[To do] Beginning at the line that contains "A: The E_f is -0.47 eV/atom.", write out every line down to the end of the records, with both ends kept and nothing added.

[Extracted records]
Simulation summary

Within r²SCAN+rVV10, tetragonal (P42/nmc) ZrO₂ doped with 6.25 at.% Si (cation basis) (clamped to the polar phase's (111) plane at +2% biaxial strain, in its own lowest orientation, one quasi-random Zr30Si2O64 cell) (remark: this method missed its lab check; the tetragonal cell is distorted, and is tetragonal only on average) is found to have an energy difference with respect to the film in the monoclinic phase of -56.6 meV per formula unit.
tetragonal (P42/nmc) Hf₀.₅Zr₀.₅O₂ doped with 6.25 at.% Si (cation basis) (clamped to the polar phase's (111) plane at -3% biaxial strain, in its own lowest orientation, one quasi-random Hf15Zr15Si2O64 cell) was studied in HSE06 on r²SCAN+rVV10 geometries (remark: the same calculation in r2SCAN+rVV10 missed its lab check; the monoclinic phase is strongly distorted; the tetragonal cell is distorted, and is tetragonal only on average), where its energy difference with respect to the film in the monoclinic phase equals -29.5 meV per formula unit.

Calculated properties

Task: estimate the DFT-r2SCAN result for CaLa5 [C2/m].
Answer: E_f 0.01 eV/atom

Q: What does DFT-HSE06 give for RbGa5SnP6 [P3m1]?
A: The E_f is -0.46 eV/atom.

Task: estimate the DFT-PBEsol result for WAl [P4/nmm].
Answer: E_f -0.09 eV/atom

Task: estimate the r²SCAN+rVV10 result for Zn7(CN2)6(OH)F [Imm2].
Answer: E_f -0.38 eV/atom

Task: estimate the DFT-r2SCAN result for Sr4NiIn [P-1].
Answer: E_f -0.16 eV/atom

Q: What does r²SCAN+rVV10 give for TlAs2O6 [P-31m]?
A: The E_f is -1.24 eV/atom.

Task: estimate the r²SCAN+rVV10 result for Zn2SnGeN4 [I-42m].
Answer: E_f -0.24 eV/atom

Q: What does DFT-r2SCAN give for tau-MnAl?
A: The E_f is -0.32 eV/atom.
Experimentally, MnAl (phase not stated) has a formation enthalpy of -43.4 kJ/mol, or -0.225 eV/atom.

Task: estimate the DFT-r2SCAN result for MoIrPt [Imm2].
Answer: E_f -0.31 eV/atom

Q: What does r²SCAN+U give for Ag4Mn3O8 [R32]?
A: The E_f is -1.19 eV/atom.

Task: estimate the r²SCAN+rVV10 result for Zn3Ge2Te5 [R3m].
Answer: E_f -0.31 eV/atom

Task: estimate the r²SCAN+U result for Fe2TiO5 [Pbcn].
Answer: E_f -2.17 eV/atom
In the lab, Fe2TiO5 (pseudobrookite, Cmcm) shows a formation enthalpy of -1753.5 kJ/mol (298 K).

Task: estimate the DFT-HSE06 result for Ga2HfSnO7 [P-1].
Answer: E_f -2.27 eV/atom

Q: What does DFT-r2SCAN give for LiAlGe [P4/nmm]?
A: The E_f is -0.28 eV/atom.

Q: What does DFT-r2SCAN give for Cr3CN2 [P4/mmm]?
A: The E_f is 0.14 eV/atom.

Q: What does r²SCAN+rVV10 give for CdAs2 [P21/c]?
A: The E_f is -0.11 eV/atom.
In experiments on CdAs2 (tetragonal, I4122), the formation enthalpy is -17.5 kJ/mol, or -0.0605 eV/atom (298 K).

Q: What does DFT-r2SCAN give for Sr3Al2Ge2 [Immm]?
A: The E_f is -0.60 eV/atom.

Q: What does DFT-r2SCAN give for FeCoBe8AlSi [R3m]?
A: The E_f is -0.24 eV/atom.

Q: What does DFT-r2SCAN give for Ca3Cu2Zn2P4 [P-3m1]?
A: The E_f is -0.93 eV/atom.

Q: What does DFT-r2SCAN give for MgPtSn [P-62m]?
A: The E_f is -0.65 eV/atom.

Task: estimate the DFT-r2SCAN result for Y4As3Se [I4/mmm].
Answer: E_f -1.93 eV/atom

Q: What does DFT-r2SCAN give for YGe3 [Cmmm]?
A: The E_f is -0.47 eV/atom.

Task: estimate the DFT-PBEsol result for La2RuIrB2 [P21].
Answer: E_f -0.49 eV/atom

Task: estimate the DFT-r2SCAN result for Zn5Ga12O2N14 [Pnnm].
Answer: E_f -0.65 eV/atom

Task: estimate the DFT-r2SCAN result for Ba8Hf3Zr5O24 [R-3m].
Answer: E_f -3.63 eV/atom

Task: estimate the DFT-r2SCAN result for PdAsP [Cc].
Answer: E_f -0.39 eV/atom

Q: What does DFT-r2SCAN give for Rb3TbF6 [I4/mmm]?
A: The E_f is -3.46 eV/atom.

Task: estimate the DFT-r2SCAN result for Ca2YP2 [P-3m1].
Answer: E_f -1.35 eV/atom

Q: What does DFT-HSE06 give for Be2AlPSe2 [Cmc21]?
A: The E_f is -0.83 eV/atom.

Task: estimate the DFT-r2SCAN result for ZrSnO4 [P2/c].
Answer: E_f -2.77 eV/atom

Q: What does DFT-r2SCAN give for CoCuBe6 [Fm-3m]?
A: The E_f is -0.10 eV/atom.

Task: estimate the DFT-r2SCAN result for Zr3Ti5Re [P1].
Answer: E_f -0.07 eV/atom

Simulation summary

crystal & symmetry & system & functional & density of states within about 0.4 eV of the Fermi energy [states/eV per atom] \\
\hline
Sc₃Ru₃Ge₂Si & P6̄2m & - & MVS & 0.291 \\
La3Ni7Cu2 & C2/m & Ag substituting for Ni (6-fold site), 1 in 21 & vdW-DF & 0.668 \\
TiMo₃ & Fm3̄m & - & MN15-L & 0.777 \\
Hf₄Nb₂TiC₇ & Imm2 & - & HISS & 0.173 \\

[Response area]
A: The E_f is -0.47 eV/atom.

Task: estimate the DFT-PBEsol result for La2RuIrB2 [P21].
Answer: E_f -0.49 eV/atom

Task: estimate the DFT-r2SCAN result for Zn5Ga12O2N14 [Pnnm].
Answer: E_f -0.65 eV/atom

Task: estimate the DFT-r2SCAN result for Ba8Hf3Zr5O24 [R-3m].
Answer: E_f -3.63 eV/atom

Task: estimate the DFT-r2SCAN result for PdAsP [Cc].
Answer: E_f -0.39 eV/atom

Q: What does DFT-r2SCAN give for Rb3TbF6 [I4/mmm]?
A: The E_f is -3.46 eV/atom.

Task: estimate the DFT-r2SCAN result for Ca2YP2 [P-3m1].
Answer: E_f -1.35 eV/atom

Q: What does DFT-HSE06 give for Be2AlPSe2 [Cmc21]?
A: The E_f is -0.83 eV/atom.

Task: estimate the DFT-r2SCAN result for ZrSnO4 [P2/c].
Answer: E_f -2.77 eV/atom

Q: What does DFT-r2SCAN give for CoCuBe6 [Fm-3m]?
A: The E_f is -0.10 eV/atom.

Task: estimate the DFT-r2SCAN result for Zr3Ti5Re [P1].
Answer: E_f -0.07 eV/atom

Simulation summary

crystal & symmetry & system & functional & density of states within about 0.4 eV of the Fermi energy [states/eV per atom] \\
\hline
Sc₃Ru₃Ge₂Si & P6̄2m & - & MVS & 0.291 \\
La3Ni7Cu2 & C2/m & Ag substituting for Ni (6-fold site), 1 in 21 & vdW-DF & 0.668 \\
TiMo₃ & Fm3̄m & - & MN15-L & 0.777 \\
Hf₄Nb₂TiC₇ & Imm2 & - & HISS & 0.173 \\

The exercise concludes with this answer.